**Your assignment:** Filter the entries for the word "coupling". Copy each line in which it occurs.

**Dataset content:**
DFT results

| crystal | symmetry | system | method | remark | result |
|---|---|---|---|---|---|
| gaseous CrS2⁺ | - | quartet, rearranged, cation of: chromium disulfide | ωB97X-D3(BJ) | - | harm. freq. (mode 1/3, ascending) 314 1/cm; harm. freq. (mode 2/3, ascending) 350 1/cm; harm. freq. (mode 3/3, ascending) 678 1/cm |
| an interstitial O2 molecule in amorphous In-Ga oxide (In:Ga = 1:1) | - | charge -1, as a superoxide ion, with O bonded to Ga at 2.03 Å, Ga at 2.23 Å, and O bonded to In at 2.45 Å | r²SCAN | a learned potential made the glass | length of the O-O bond 1.312 Å; highest harmonic frequency from a partial Hessian of the defect atoms only 1199 1/cm; avg. Bader charge per atom of that O -0.40 e |
| zeta-niobium pentoxide | - | B_i | HSE | - | nearest-neighbour B–O distance, charge state +3 1.38 Å; nearest-neighbour B–O distance, charge state +2 1.37 Å; nearest-neighbour B–O distance, charge state +1 1.37 Å |
| polar orthorhombic (Pca21) Hf0.5Zr0.5O2 with Eu on 6.25% of the cation sites and compensating vacancies on 1.56% of the O sites | - | stress-free, one quasi-random Hf15Zr15Eu2O63 cell | r2SCAN+rVV10 | - | volume per cation 33.97 Å³; d_polar, anion average, referenced to fluorite sites 0.275 Å |
| gaseous Ru(PH3) | - | name: (phosphine)ruthenium | CCSD(T)//ωB97X-D3(BJ) | not checked against measurements; a ground state's spin is unsure | vertical electron detachment energy of the anion 0.75 eV |
| amorphous HfO2 surface with an OH density of 6.7 nm⁻² | - | reaction BuNH2 → C4H10N* + H* (by N-H scission; BuNH2 = butylamine), supercell area 1.19 nm², p_gas = 10 Pa | transition-state theory on HSE06-D3(BJ)//r2SCAN+rVV10 | r2SCAN+rVV10 missed its lab check on sticking probabilities; a lower path may exist; one patch of a glass that a learned potential made; the product can fall back, so it assumes a further step that takes 1 s; with estimated vibrations | log10 of the net rate per site in s⁻¹ at 150 °C, for this reaction in the absence of competing ones -12.8; log10 of the net rate per site in s⁻¹ at 250 °C, for this reaction in the absence of competing ones -10.7; log10 of the net rate per site in s⁻¹ at 350 °C, for this reaction in the absence of competing ones -11.0; log10 of the net rate per site in s⁻¹ at 450 °C, for this reaction in the absence of competing ones -11.4 |
| H at the Σ19 symmetric tilt GB with boundary plane (116) and tilt axis [1-10] in bcc Mo | - | interstitial, 3.27 solute atoms/nm² | LAK + Landauer transport | the same calculation in r2SCAN missed its lab check on pure metals' clean boundaries; may not be converged | increase in resistance-area product over the clean boundary -0.046 fΩ m²; RA 0.850 fΩ m²; electron reflection coefficient R (mean) 50.4 %; ballistic Landauer conductance per unit area 0.5928 ×10¹⁵ S/m² |
| sinoite (disilicon dinitride oxide) | - | Sb_Si, charge 0, spin 1/2, about C1 symmetry, nucleus: N with 2 Si at 1.71 to 1.72 Å and 1 Sb at 2.02 Å, 2.02 Å from the atom with the most spin | r2SCAN on HSE06 geometries | in a test radical the isotropic part was over 25% off the all-electron value | ¹⁴N isotropic hyperfine coupling constant 7.60 MHz; nitrogen-14 anisotropic hyperfine parameter (A∥ − a)/2 1.06 MHz |
| inward diffusion of N at the Ni/Si-terminated NiSi(111) surface | - | axes b < a < c, the most weakly bound atom of an adsorbed layer of 5.2 N atoms/nm² (4 per cell), with the others left on the surface, from its most stable site on the surface to that up to 2.15 Å deep | BEEF-vdW + harmonic transition-state theory on rescaled rev-vdW-DF2 geometries and vibrations | not checked against measurements; the layer reconstructs the surface, and other reconstructions may be lower | log10 k (k in s⁻¹) at 200 °C -8.4; log10 k (k in s⁻¹) at 300 °C -4.7; log10 k (k in s⁻¹) at 400 °C -2.0 |
| germanium (Ge) | - | B_Ge–Sn_Ge, at the experimental lattice parameters, charge state -1, C_3v symmetry | GGA-PBEsol | - | mean B–Ge distance over 3 neighbors of the defect B atom in a 64-site cell with one k-point 2.115 Å |
| 5-layer WS2 slab with the stacking sequence AbA BcB AbA CaC AcA | - | stacking order: bottom → top, anions: uppercase | optB86b-vdW | not checked against measurements | Δz between the facing atomic planes of layers 1 and 2 (bottom layer = 1) 3.067 Å; Δz between the facing atomic planes of layers 2 and 3 (bottom layer = 1) 3.065 Å; Δz between the facing atomic planes of layers 3 and 4 (bottom layer = 1) 3.066 Å; Δz between the facing atomic planes of layers 4 and 5 (bottom layer = 1) 3.077 Å |
| interstitial hydrogen in amorphous Ga2O3 | - | 180-atom cell, configuration 3 | HISS + transition-state theory with r2SCAN prefactors | a learned potential made the glass; the activation energy is too high, to judge by measurements | diffusion activation energy of the defect (charge state +1, 100–400 °C) 1.37 eV; log10 of the Arrhenius prefactor of the diffusivity in cm²/s for charge +1 between 100 and 400 °C -1.4 |
| wet-chemical oxidation of SiGe by aqueous H2O2 as modeled at the Ge-Ge bond of the Ge(GeH3)(SiH3)(OH)-GeH3 cluster | - | 3 extra explicit H2O, [etchant] = 1 M, multistep oxidation pathway | LC-ωPBE-D3(BJ)/SMD//B3LYP-D4 | this method missed its lab check; in ωB97M-V/SMD it lies below a neighboring minimum, so is no barrier from that side | ΔG‡(TS1) relative to separated reactants (Ge–O formation + 3 H transfers, 25 °C) 109.1 kJ mol⁻¹ |
| isolated neutral Ni–Tl atom pair | - | lowest electronic state found, head-on collision, vs. center-of-mass energy | scalar-relativistic MP2 | not checked against measurements; lacks spin-orbit coupling, which matters here; less sure, as one determinant describes the pair poorly; far from CCSD(T), as second order isn't enough | internuclear separation at closest approach for E = 10 eV 1.589 Å |
| Cl-covered Si(001)-2×1 | - | band of the Ge-Cl stretch of Cl bonded to Ge (one mode per cell) at the reacting site before the step H(g) + Cl* → HCl(g) (at a surface Ge atom next to Ge), 2.4 nm² cell | GGA-PBEsol | - | harmonic wavenumber 396 1/cm |
| bixbyite indium oxide | - | F_O–F_i, charge +1, spin 1/2, about C1 symmetry, nucleus: In with 6 O at 2.08 to 2.26 Å, 2.16 Å from the atom with the most spin | HSE | the isotropic part lacks core polarization | ¹¹⁵In hyperfine A-tensor eigenvalue with the smallest absolute value -183 MHz; A(¹¹⁵In) principal value (second largest in magnitude) -187 MHz; ¹¹⁵In HFC tensor principal value of greatest magnitude -202 MHz |
| Au substituting for Se in free-standing monolayer 1T-PtSe2 | - | - | HSE | - | highest stable charge state 1 e; most negative stable charge state -1 e |
| indium arsenide (InAs) | P63mc | (0001) intrinsic stacking fault with ...ABABCACA... stacking, spacing between periodic images d = 50 Å | TASK on r2SCAN geometries | not checked against measurements; a shift away from the gap comes only from the repetition | calculated bandgap narrowing 0.011 eV; ΔE_v relative to the perfect crystal -0.004 eV; conduction-band-edge shift with respect to the defect-free crystal, ΔE_CBM -0.015 eV |
| non-polar Pbcn phase of Hf0.5Zr0.5O2 | - | ε_xx = ε_yy = 0% referred to the polar phase's (001) plane, this phase's own lowest-energy orientation, one SQS realization, Hf16Zr16O64 | r2SCAN+rVV10 | - | volume per cation 37.11 Å³; average in-plane normal stress, (σ_1 + σ_2)/2, tension positive 4.7 GPa |
| gaseous ReO(OH) | - | name: hydroxooxorhenium | PBE0-D3(BJ)//ωB97X-D3(BJ) | the singlet is spin-contaminated, so the true gap is probably about twice this | S–T gap E_singlet − E_triplet (without ZPVE) 0.34 eV |
| Zr5Pb3 | P63/mcm | r2SCAN structure | r2SCAN with spin–orbit coupling | - | a-axis ρ₀λ figure of merit in the constant-mean-free-path approximation 37.6 ×10⁻¹⁶ Ω m²; (ρ₀λ)_c, constant mean free path 19.6 ×10⁻¹⁶ Ω m²; ratio λ/⟨σ⟩ of mean free path to direction-averaged conductivity (constant λ) 28.8 ×10⁻¹⁶ Ω m² |
| TiTaN2 | I41/amd | Cu_i, alloy with an ordered atomic arrangement | r²SCAN | - | q_Bader(Cu) 0.46 e; Cu magnetic moment 0.0 μB; relaxation volume 18.3 Å³; minimum Cu-N distance 1.88 Å; minimum Cu-Ti distance 2.21 Å; minimum Cu-Ta distance 2.38 Å |
| GaN (wurtzite), Li content 8.33% and Hf content 16.7% of cation sites | - | σ = 0, monodomain, single SQS configuration, Ga36Hf8Li4N48 | LDA | not checked against measurements | piezoelectric coefficient e33 1.69 C/m2; piezoelectric coefficient e31 -0.45 C/m2; piezoelectric coefficient e15 -0.31 C/m2; effective piezoelectric stress coefficient e31,f of a clamped film -1.18 C/m2 |
| a free-standing (0001) film of 10 cation layers cut from wurtzite (P63mc) AlN | - | bare | r2SCAN+rVV10 | not checked against measurements; unsure, as the film's gap is nearly or fully closed in r2SCAN+rVV10 | electron potential energy in vacuum outside the positive polar surface minus that outside the negative one -2.38 eV |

**Result for this task:**
| sinoite (disilicon dinitride oxide) | - | Sb_Si, charge 0, spin 1/2, about C1 symmetry, nucleus: N with 2 Si at 1.71 to 1.72 Å and 1 Sb at 2.02 Å, 2.02 Å from the atom with the most spin | r2SCAN on HSE06 geometries | in a test radical the isotropic part was over 25% off the all-electron value | ¹⁴N isotropic hyperfine coupling constant 7.60 MHz; nitrogen-14 anisotropic hyperfine parameter (A∥ − a)/2 1.06 MHz |
| isolated neutral Ni–Tl atom pair | - | lowest electronic state found, head-on collision, vs. center-of-mass energy | scalar-relativistic MP2 | not checked against measurements; lacks spin-orbit coupling, which matters here; less sure, as one determinant describes the pair poorly; far from CCSD(T), as second order isn't enough | internuclear separation at closest approach for E = 10 eV 1.589 Å |
| Zr5Pb3 | P63/mcm | r2SCAN structure | r2SCAN with spin–orbit coupling | - | a-axis ρ₀λ figure of merit in the constant-mean-free-path approximation 37.6 ×10⁻¹⁶ Ω m²; (ρ₀λ)_c, constant mean free path 19.6 ×10⁻¹⁶ Ω m²; ratio λ/⟨σ⟩ of mean free path to direction-averaged conductivity (constant λ) 28.8 ×10⁻¹⁶ Ω m² |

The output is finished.